**What you need to do:** Every line of the material is to be set down exactly as written.

**Data for processing:**

Estimates, from a fitted model

Columns: ML-estimated shear modulus G [GPa]; ML-estimated room-temperature thermal conductivity [W m⁻¹ K⁻¹]; ML-estimated enthalpy of formation ΔH_f [eV/atom]
ScMo2 is 57 36 -0.06
Ge3Sb2Ir3O12 is 43.6 3.9 -1.40
Ti3Si2 is 102 19 -0.81
Se0.304Ni2.736Al0.88Ta0.08 is 69 10 -0.43
Ti3Si0.6Ge0.4C2 is 135 33 -0.90
Ge0.93Sn0.07 is 45.3 10 -0.01
Zn2SiS4 is 28.1 3.1 -0.97
NaBiP2Se6 is 11.8 0.9 -0.39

**Worked solution:**
Estimates, from a fitted model

Columns: ML-estimated shear modulus G [GPa]; ML-estimated room-temperature thermal conductivity [W m⁻¹ K⁻¹]; ML-estimated enthalpy of formation ΔH_f [eV/atom]
ScMo2 is 57 36 -0.06
Ge3Sb2Ir3O12 is 43.6 3.9 -1.40
Ti3Si2 is 102 19 -0.81
Se0.304Ni2.736Al0.88Ta0.08 is 69 10 -0.43
Ti3Si0.6Ge0.4C2 is 135 33 -0.90
Ge0.93Sn0.07 is 45.3 10 -0.01
Zn2SiS4 is 28.1 3.1 -0.97
NaBiP2Se6 is 11.8 0.9 -0.39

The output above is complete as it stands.